• [PROBLEM TO WORK ON]:
Find the line with "0.326 J m⁻² \\" in the entries below. Repeat it, every following line, and the line with "energy 0.00 eV \\", exactly and with nothing added.

─── ENTRIES SHOWN ───

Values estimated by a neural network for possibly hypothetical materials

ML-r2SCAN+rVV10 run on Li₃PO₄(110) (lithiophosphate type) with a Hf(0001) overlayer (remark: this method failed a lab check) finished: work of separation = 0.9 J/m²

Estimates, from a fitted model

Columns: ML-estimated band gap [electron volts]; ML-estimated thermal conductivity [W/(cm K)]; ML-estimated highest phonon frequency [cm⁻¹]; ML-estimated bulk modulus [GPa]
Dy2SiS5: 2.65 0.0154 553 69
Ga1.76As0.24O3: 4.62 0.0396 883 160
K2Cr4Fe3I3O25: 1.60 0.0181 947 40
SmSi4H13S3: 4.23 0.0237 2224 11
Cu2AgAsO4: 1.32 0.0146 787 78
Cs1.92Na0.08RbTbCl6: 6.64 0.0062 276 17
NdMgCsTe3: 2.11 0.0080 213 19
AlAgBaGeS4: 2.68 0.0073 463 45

───
─── ENTRIES SHOWN ───

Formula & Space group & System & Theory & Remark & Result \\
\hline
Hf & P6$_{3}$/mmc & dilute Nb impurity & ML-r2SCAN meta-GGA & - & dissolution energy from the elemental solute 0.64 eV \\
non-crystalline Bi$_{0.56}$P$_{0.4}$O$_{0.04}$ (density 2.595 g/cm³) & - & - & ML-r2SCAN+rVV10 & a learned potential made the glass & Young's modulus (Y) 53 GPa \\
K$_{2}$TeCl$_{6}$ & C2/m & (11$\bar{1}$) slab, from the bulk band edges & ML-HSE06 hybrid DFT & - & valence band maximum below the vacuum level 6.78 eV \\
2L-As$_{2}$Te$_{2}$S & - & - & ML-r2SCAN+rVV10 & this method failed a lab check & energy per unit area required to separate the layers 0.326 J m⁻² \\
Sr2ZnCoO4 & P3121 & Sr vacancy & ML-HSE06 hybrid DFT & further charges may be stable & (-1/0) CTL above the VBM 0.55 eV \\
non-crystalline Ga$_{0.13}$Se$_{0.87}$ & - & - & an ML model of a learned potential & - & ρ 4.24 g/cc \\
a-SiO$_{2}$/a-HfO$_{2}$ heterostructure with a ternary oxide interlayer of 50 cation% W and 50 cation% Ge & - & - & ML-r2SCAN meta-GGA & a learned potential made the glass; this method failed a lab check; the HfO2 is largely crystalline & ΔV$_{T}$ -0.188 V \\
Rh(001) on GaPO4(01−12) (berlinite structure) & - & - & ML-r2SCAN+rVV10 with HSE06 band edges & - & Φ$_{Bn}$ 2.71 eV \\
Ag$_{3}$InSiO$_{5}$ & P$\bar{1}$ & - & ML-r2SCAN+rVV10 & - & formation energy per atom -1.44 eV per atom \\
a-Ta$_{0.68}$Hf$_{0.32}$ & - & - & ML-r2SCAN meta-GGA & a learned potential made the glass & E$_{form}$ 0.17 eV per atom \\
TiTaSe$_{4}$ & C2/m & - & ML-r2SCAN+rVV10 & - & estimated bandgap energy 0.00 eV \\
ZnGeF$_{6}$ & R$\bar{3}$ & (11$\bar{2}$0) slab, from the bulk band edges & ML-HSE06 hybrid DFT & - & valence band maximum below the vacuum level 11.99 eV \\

───

• [WORKED SOLUTION]:
2L-As$_{2}$Te$_{2}$S & - & - & ML-r2SCAN+rVV10 & this method failed a lab check & energy per unit area required to separate the layers 0.326 J m⁻² \\
Sr2ZnCoO4 & P3121 & Sr vacancy & ML-HSE06 hybrid DFT & further charges may be stable & (-1/0) CTL above the VBM 0.55 eV \\
non-crystalline Ga$_{0.13}$Se$_{0.87}$ & - & - & an ML model of a learned potential & - & ρ 4.24 g/cc \\
a-SiO$_{2}$/a-HfO$_{2}$ heterostructure with a ternary oxide interlayer of 50 cation% W and 50 cation% Ge & - & - & ML-r2SCAN meta-GGA & a learned potential made the glass; this method failed a lab check; the HfO2 is largely crystalline & ΔV$_{T}$ -0.188 V \\
Rh(001) on GaPO4(01−12) (berlinite structure) & - & - & ML-r2SCAN+rVV10 with HSE06 band edges & - & Φ$_{Bn}$ 2.71 eV \\
Ag$_{3}$InSiO$_{5}$ & P$\bar{1}$ & - & ML-r2SCAN+rVV10 & - & formation energy per atom -1.44 eV per atom \\
a-Ta$_{0.68}$Hf$_{0.32}$ & - & - & ML-r2SCAN meta-GGA & a learned potential made the glass & E$_{form}$ 0.17 eV per atom \\
TiTaSe$_{4}$ & C2/m & - & ML-r2SCAN+rVV10 & - & estimated bandgap energy 0.00 eV \\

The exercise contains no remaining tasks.